▶ _TASK GOAL_
Count up the lines below containing the word "mBEEF", and give the result with no other words.

▶ _DATA EXCERPTS_
--------------------------------------------------
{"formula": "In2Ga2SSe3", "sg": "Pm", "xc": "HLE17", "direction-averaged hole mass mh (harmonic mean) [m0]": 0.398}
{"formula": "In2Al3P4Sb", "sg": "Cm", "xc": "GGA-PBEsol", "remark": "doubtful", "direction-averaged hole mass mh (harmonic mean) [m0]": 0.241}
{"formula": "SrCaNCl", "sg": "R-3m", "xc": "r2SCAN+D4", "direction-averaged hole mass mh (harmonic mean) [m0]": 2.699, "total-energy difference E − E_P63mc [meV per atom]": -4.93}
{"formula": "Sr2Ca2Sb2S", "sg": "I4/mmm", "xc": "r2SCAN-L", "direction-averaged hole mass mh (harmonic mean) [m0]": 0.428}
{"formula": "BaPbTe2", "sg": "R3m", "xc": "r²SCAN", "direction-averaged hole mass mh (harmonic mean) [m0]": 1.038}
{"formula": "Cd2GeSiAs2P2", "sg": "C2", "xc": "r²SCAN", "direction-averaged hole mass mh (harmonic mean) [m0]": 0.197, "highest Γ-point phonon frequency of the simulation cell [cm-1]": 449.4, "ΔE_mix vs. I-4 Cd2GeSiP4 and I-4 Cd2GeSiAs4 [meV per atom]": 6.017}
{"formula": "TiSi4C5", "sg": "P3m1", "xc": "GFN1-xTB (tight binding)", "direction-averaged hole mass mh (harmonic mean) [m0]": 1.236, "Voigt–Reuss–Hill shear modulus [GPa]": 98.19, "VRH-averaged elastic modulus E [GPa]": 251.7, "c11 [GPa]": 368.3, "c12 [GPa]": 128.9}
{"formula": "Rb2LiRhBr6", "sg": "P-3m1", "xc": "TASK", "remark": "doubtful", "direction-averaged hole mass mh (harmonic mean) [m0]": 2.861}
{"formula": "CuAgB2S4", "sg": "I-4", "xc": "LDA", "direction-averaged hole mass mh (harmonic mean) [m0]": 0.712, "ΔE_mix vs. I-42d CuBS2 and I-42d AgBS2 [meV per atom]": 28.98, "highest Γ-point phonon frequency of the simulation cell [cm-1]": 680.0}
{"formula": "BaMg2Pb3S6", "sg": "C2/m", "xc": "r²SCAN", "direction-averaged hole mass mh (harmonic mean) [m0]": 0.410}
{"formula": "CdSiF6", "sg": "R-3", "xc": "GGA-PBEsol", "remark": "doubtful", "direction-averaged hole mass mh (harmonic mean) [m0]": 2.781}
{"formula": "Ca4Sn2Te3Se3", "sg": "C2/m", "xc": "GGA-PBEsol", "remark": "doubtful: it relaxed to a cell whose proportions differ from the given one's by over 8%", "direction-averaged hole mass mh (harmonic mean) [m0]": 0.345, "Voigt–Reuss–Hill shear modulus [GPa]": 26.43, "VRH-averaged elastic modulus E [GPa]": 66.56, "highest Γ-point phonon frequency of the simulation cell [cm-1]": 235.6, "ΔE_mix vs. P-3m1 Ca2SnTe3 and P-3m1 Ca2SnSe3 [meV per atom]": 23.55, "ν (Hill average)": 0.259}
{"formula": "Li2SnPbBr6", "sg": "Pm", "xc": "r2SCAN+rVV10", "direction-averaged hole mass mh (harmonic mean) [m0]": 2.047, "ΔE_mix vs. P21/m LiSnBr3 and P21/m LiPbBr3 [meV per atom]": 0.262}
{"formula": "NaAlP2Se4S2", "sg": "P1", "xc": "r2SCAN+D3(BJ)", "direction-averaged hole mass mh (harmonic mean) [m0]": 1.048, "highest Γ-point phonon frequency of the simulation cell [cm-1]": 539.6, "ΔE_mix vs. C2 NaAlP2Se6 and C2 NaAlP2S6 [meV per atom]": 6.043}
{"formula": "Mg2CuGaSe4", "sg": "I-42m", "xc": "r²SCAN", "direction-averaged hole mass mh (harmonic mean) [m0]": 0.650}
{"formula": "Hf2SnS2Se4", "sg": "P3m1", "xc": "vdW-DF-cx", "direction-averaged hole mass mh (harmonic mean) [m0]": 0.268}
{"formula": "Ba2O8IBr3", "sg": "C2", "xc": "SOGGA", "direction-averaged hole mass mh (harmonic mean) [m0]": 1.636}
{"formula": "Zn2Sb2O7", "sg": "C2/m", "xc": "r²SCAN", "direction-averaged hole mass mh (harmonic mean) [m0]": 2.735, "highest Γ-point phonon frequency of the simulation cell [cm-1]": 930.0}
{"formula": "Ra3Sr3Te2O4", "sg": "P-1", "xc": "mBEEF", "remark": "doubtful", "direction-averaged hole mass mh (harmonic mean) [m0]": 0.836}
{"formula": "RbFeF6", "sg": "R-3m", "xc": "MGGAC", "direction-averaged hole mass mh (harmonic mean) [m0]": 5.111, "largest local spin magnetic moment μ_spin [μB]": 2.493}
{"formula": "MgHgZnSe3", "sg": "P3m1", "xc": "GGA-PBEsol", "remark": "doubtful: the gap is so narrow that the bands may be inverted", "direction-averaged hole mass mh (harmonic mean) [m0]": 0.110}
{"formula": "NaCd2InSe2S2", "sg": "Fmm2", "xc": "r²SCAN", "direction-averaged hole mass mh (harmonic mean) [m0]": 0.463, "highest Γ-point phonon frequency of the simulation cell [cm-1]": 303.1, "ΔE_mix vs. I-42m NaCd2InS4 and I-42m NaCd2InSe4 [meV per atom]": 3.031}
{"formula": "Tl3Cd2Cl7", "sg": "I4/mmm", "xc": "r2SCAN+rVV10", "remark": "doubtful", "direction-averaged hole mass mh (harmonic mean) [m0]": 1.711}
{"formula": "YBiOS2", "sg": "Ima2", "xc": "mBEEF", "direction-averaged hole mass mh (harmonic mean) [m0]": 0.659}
--------------------------------------------------
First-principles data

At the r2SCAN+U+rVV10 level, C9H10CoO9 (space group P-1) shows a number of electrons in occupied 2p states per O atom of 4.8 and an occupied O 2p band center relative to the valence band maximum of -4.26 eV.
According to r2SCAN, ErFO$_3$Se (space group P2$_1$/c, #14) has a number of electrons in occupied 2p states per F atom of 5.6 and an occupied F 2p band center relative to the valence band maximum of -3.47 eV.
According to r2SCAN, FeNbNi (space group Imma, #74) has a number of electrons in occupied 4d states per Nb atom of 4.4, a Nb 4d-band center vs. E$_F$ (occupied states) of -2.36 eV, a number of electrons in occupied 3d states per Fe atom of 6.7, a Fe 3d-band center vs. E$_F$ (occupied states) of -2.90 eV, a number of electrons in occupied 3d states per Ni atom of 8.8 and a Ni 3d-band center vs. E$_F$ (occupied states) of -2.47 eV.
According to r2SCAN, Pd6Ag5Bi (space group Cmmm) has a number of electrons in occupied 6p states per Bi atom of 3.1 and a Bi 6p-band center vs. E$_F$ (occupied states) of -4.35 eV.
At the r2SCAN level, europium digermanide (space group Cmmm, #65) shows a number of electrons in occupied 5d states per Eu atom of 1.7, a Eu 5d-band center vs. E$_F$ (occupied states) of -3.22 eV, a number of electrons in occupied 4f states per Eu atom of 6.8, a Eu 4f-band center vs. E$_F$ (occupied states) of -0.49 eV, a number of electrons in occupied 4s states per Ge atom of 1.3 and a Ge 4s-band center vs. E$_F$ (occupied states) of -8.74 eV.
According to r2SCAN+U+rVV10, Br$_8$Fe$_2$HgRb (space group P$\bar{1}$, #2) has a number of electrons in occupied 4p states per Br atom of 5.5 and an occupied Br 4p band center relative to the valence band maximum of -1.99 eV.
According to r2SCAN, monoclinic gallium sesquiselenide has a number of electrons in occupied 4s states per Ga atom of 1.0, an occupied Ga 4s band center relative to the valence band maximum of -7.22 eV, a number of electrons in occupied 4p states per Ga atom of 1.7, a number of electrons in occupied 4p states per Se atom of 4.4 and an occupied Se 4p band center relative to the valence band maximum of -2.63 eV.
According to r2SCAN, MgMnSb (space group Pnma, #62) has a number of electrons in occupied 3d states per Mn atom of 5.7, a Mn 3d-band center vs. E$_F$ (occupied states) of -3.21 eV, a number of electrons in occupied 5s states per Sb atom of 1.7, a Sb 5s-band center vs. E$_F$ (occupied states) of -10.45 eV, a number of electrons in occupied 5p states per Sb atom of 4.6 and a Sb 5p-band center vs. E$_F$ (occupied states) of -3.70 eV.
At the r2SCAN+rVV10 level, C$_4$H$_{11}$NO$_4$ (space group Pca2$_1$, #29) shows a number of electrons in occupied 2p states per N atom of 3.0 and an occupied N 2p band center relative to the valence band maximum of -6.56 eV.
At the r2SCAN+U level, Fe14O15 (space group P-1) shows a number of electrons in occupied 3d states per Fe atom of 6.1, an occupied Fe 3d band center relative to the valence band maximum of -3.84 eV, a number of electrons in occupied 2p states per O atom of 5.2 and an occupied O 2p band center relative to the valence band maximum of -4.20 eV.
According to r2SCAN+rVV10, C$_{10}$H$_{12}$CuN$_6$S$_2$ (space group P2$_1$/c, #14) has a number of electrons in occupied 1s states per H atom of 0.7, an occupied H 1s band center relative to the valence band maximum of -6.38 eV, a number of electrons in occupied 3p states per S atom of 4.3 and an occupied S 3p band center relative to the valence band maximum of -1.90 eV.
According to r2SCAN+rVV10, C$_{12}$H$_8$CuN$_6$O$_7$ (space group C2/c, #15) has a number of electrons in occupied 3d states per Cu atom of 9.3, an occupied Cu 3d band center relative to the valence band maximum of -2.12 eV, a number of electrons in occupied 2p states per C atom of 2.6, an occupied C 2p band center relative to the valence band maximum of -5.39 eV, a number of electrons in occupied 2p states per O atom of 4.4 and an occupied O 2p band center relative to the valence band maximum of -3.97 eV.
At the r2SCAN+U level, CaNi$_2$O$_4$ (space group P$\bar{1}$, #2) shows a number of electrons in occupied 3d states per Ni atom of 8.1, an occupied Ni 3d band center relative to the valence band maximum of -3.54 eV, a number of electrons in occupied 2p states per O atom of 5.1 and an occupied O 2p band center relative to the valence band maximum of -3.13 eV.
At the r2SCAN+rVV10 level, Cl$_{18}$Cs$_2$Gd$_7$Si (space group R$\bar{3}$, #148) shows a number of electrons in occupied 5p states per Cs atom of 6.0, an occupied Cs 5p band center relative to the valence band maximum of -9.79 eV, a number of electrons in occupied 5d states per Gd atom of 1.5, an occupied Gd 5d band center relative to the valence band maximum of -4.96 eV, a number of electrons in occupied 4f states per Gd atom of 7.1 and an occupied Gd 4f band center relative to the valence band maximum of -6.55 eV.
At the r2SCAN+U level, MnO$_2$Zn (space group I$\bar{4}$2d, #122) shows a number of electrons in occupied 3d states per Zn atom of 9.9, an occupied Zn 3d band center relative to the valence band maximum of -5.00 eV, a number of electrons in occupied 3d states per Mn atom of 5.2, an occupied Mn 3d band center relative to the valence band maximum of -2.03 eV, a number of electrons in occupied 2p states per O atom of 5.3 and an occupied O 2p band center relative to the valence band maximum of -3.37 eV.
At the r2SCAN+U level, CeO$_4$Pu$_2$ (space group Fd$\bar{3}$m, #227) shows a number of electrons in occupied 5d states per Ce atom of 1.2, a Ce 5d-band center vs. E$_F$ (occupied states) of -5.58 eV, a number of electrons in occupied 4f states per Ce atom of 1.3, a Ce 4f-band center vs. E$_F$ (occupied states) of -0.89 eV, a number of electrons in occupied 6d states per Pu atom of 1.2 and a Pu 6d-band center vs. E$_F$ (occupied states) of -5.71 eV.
--------------------------------------------------
▶ _EXERCISE ANSWER_
2